## Task to carry out
First find the line with "r2SCAN 4.9 |" in the entries below, then set down exactly every line through the line with "substrate) -1.5 eV |", that line included.

####################

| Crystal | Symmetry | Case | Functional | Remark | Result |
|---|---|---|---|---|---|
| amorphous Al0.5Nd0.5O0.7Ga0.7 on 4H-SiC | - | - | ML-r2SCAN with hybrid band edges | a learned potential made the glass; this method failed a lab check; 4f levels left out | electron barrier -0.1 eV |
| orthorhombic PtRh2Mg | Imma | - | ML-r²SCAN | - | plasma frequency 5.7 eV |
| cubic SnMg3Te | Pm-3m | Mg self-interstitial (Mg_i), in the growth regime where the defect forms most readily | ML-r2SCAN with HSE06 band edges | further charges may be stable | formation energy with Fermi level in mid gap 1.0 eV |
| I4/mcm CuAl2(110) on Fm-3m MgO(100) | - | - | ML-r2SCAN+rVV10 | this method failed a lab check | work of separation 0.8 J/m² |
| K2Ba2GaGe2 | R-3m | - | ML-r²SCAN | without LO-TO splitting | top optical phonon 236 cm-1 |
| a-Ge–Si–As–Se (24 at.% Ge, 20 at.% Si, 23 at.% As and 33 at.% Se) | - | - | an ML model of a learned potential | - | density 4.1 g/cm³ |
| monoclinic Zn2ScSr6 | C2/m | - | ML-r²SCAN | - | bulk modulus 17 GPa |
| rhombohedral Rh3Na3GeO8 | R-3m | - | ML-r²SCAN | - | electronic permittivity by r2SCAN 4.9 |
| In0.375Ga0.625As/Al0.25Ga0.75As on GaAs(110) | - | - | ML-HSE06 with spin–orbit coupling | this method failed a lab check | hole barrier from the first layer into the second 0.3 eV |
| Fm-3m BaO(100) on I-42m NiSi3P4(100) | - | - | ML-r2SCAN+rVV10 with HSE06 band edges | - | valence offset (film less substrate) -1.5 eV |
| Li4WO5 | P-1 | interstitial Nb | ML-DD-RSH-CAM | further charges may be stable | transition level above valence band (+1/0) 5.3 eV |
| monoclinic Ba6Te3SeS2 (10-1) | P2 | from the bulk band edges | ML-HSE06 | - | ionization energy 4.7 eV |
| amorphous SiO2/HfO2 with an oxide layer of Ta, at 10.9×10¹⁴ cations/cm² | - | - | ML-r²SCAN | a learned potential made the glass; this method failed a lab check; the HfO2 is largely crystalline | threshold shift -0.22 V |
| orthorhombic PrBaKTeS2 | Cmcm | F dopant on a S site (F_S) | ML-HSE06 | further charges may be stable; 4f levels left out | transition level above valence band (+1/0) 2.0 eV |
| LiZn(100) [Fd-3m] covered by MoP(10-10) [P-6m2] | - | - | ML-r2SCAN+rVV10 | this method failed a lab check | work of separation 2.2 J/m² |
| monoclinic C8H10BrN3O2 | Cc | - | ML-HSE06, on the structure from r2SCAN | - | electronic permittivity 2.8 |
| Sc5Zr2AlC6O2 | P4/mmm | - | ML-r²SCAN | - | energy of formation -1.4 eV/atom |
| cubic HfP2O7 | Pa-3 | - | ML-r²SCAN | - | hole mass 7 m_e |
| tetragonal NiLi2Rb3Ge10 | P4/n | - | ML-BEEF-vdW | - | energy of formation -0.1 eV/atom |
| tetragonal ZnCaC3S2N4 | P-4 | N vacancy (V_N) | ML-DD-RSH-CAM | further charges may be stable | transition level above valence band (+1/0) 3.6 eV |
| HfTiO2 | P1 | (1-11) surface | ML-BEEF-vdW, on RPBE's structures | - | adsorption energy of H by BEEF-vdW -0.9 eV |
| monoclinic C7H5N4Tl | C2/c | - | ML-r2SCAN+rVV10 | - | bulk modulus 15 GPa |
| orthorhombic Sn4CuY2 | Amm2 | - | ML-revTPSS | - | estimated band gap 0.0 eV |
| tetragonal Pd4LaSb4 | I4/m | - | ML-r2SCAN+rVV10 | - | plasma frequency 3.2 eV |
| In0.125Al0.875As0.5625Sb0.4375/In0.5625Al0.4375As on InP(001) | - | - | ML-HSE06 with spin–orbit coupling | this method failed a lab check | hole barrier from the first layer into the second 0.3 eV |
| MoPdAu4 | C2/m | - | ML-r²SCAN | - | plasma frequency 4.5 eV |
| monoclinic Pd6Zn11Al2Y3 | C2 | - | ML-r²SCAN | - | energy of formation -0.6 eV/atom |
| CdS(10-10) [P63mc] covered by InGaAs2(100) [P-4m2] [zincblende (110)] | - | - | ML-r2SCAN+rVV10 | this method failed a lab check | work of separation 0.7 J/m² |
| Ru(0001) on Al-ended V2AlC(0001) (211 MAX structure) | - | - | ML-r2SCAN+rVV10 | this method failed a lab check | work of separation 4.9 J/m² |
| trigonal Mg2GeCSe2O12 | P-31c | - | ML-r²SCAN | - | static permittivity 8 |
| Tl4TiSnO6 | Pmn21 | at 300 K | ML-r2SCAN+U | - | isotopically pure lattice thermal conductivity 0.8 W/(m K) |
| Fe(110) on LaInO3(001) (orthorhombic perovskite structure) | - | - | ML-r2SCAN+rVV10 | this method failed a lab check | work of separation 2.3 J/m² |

####################

## Result of the exercise
| rhombohedral Rh3Na3GeO8 | R-3m | - | ML-r²SCAN | - | electronic permittivity by r2SCAN 4.9 |
| In0.375Ga0.625As/Al0.25Ga0.75As on GaAs(110) | - | - | ML-HSE06 with spin–orbit coupling | this method failed a lab check | hole barrier from the first layer into the second 0.3 eV |
| Fm-3m BaO(100) on I-42m NiSi3P4(100) | - | - | ML-r2SCAN+rVV10 with HSE06 band edges | - | valence offset (film less substrate) -1.5 eV |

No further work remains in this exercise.